*What you are asked to do:* Copy each line of the following material that has the string "slab".

*Information provided:*
Relaxed surfaces of RuIr3O8 (Immm)

Miller indices refer to the conventional cell with roughly a = 6.4 Å, b = 6.4 Å, c = 6.4 Å. A slab's termination, or an adsorbate's site, needn't be the most stable one. Unless it was free, the lattice is the bulk crystal's, which may come from another functional.

A (001) slab with H2O added as an adsorbate (H2Ir9O25Ru3, net moment 0.1 μB), relaxed in r2SCAN with the first 22 atoms held:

*Final answer:*
Miller indices refer to the conventional cell with roughly a = 6.4 Å, b = 6.4 Å, c = 6.4 Å. A slab's termination, or an adsorbate's site, needn't be the most stable one. Unless it was free, the lattice is the bulk crystal's, which may come from another functional.
A (001) slab with H2O added as an adsorbate (H2Ir9O25Ru3, net moment 0.1 μB), relaxed in r2SCAN with the first 22 atoms held:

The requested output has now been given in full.